#### Exercise:
All lines from the start of the listing below through the line containing "DFT-r2SCAN run on ThP₂C" are to be written out again exactly, and no others.

#### The input:
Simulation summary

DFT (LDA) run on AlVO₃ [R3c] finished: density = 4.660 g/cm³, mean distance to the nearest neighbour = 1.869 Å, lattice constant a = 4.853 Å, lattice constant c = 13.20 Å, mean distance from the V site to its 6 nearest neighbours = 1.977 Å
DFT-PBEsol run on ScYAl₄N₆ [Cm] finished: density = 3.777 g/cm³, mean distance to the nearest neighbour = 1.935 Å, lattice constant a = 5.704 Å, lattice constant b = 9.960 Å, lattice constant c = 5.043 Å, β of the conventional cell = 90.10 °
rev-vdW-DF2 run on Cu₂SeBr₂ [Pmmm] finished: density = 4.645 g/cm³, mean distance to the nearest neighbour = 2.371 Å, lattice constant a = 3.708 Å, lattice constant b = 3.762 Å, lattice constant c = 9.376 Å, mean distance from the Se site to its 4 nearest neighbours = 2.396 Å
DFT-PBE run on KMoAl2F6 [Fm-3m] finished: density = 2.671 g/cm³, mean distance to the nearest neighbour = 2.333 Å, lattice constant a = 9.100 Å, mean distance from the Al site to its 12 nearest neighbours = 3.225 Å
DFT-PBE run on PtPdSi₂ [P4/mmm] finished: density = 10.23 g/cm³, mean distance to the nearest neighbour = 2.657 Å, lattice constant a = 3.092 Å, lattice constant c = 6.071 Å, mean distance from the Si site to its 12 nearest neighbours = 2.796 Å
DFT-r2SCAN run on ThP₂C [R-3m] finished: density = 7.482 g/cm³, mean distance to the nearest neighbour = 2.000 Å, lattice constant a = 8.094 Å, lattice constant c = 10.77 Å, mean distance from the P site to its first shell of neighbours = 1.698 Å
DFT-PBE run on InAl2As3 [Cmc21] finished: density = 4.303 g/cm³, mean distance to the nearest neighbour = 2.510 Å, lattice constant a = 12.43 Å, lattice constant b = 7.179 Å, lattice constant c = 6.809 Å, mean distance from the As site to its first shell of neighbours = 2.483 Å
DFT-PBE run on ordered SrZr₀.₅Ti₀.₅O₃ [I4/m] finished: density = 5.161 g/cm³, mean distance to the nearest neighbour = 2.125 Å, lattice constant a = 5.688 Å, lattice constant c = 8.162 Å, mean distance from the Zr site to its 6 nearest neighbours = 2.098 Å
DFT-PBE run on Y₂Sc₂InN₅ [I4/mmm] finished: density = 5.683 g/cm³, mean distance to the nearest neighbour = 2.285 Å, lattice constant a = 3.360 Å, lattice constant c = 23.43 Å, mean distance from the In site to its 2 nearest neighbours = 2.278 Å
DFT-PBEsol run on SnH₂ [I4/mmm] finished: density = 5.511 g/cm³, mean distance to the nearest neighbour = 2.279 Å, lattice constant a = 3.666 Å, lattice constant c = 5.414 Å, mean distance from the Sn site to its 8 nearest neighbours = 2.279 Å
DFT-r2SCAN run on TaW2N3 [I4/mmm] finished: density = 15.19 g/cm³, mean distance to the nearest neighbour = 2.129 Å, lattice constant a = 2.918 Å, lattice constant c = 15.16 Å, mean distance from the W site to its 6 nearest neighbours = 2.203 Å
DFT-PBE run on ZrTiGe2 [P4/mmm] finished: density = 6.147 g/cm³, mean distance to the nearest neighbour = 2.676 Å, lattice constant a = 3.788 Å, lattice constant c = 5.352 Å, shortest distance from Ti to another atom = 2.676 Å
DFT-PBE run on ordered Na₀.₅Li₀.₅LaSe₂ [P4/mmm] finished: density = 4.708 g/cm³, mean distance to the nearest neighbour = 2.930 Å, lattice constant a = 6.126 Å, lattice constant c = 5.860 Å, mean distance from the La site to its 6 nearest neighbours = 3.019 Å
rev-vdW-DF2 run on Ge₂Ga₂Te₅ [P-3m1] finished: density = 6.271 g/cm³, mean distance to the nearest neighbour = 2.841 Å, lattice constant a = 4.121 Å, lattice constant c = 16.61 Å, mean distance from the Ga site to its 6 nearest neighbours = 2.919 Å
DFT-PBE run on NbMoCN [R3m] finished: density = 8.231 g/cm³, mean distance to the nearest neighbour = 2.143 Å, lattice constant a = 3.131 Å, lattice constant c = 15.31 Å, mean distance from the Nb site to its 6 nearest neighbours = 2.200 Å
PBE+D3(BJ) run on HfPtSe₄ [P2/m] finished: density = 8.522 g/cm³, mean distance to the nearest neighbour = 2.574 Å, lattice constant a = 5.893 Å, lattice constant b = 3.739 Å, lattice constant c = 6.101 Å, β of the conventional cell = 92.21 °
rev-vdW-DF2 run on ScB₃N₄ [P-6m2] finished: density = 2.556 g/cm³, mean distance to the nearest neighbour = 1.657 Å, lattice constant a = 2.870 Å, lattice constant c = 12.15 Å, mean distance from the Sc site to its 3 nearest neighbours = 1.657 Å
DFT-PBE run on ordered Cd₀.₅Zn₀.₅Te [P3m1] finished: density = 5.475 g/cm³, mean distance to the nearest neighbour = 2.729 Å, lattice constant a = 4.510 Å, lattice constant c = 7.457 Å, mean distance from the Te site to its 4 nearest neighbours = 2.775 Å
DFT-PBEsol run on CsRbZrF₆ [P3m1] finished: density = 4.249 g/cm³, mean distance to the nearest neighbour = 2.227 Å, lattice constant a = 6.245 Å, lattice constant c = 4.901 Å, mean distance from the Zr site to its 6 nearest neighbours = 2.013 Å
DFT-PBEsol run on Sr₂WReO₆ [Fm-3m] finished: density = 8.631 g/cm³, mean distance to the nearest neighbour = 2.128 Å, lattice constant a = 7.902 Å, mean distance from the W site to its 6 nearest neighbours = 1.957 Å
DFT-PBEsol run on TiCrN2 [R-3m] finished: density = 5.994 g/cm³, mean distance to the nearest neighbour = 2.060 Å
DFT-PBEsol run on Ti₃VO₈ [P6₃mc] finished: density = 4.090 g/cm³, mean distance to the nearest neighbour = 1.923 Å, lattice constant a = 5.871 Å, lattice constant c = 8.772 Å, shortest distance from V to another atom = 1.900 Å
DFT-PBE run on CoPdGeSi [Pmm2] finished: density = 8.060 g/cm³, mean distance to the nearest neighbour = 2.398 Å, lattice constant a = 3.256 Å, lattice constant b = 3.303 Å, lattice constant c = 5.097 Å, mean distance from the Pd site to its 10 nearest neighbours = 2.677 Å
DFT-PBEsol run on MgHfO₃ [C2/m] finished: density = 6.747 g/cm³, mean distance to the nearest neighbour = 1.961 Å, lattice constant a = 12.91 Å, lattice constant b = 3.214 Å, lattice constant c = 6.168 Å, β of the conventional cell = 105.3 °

#### Answer for the task:
Simulation summary

DFT (LDA) run on AlVO₃ [R3c] finished: density = 4.660 g/cm³, mean distance to the nearest neighbour = 1.869 Å, lattice constant a = 4.853 Å, lattice constant c = 13.20 Å, mean distance from the V site to its 6 nearest neighbours = 1.977 Å
DFT-PBEsol run on ScYAl₄N₆ [Cm] finished: density = 3.777 g/cm³, mean distance to the nearest neighbour = 1.935 Å, lattice constant a = 5.704 Å, lattice constant b = 9.960 Å, lattice constant c = 5.043 Å, β of the conventional cell = 90.10 °
rev-vdW-DF2 run on Cu₂SeBr₂ [Pmmm] finished: density = 4.645 g/cm³, mean distance to the nearest neighbour = 2.371 Å, lattice constant a = 3.708 Å, lattice constant b = 3.762 Å, lattice constant c = 9.376 Å, mean distance from the Se site to its 4 nearest neighbours = 2.396 Å
DFT-PBE run on KMoAl2F6 [Fm-3m] finished: density = 2.671 g/cm³, mean distance to the nearest neighbour = 2.333 Å, lattice constant a = 9.100 Å, mean distance from the Al site to its 12 nearest neighbours = 3.225 Å
DFT-PBE run on PtPdSi₂ [P4/mmm] finished: density = 10.23 g/cm³, mean distance to the nearest neighbour = 2.657 Å, lattice constant a = 3.092 Å, lattice constant c = 6.071 Å, mean distance from the Si site to its 12 nearest neighbours = 2.796 Å
DFT-r2SCAN run on ThP₂C [R-3m] finished: density = 7.482 g/cm³, mean distance to the nearest neighbour = 2.000 Å, lattice constant a = 8.094 Å, lattice constant c = 10.77 Å, mean distance from the P site to its first shell of neighbours = 1.698 Å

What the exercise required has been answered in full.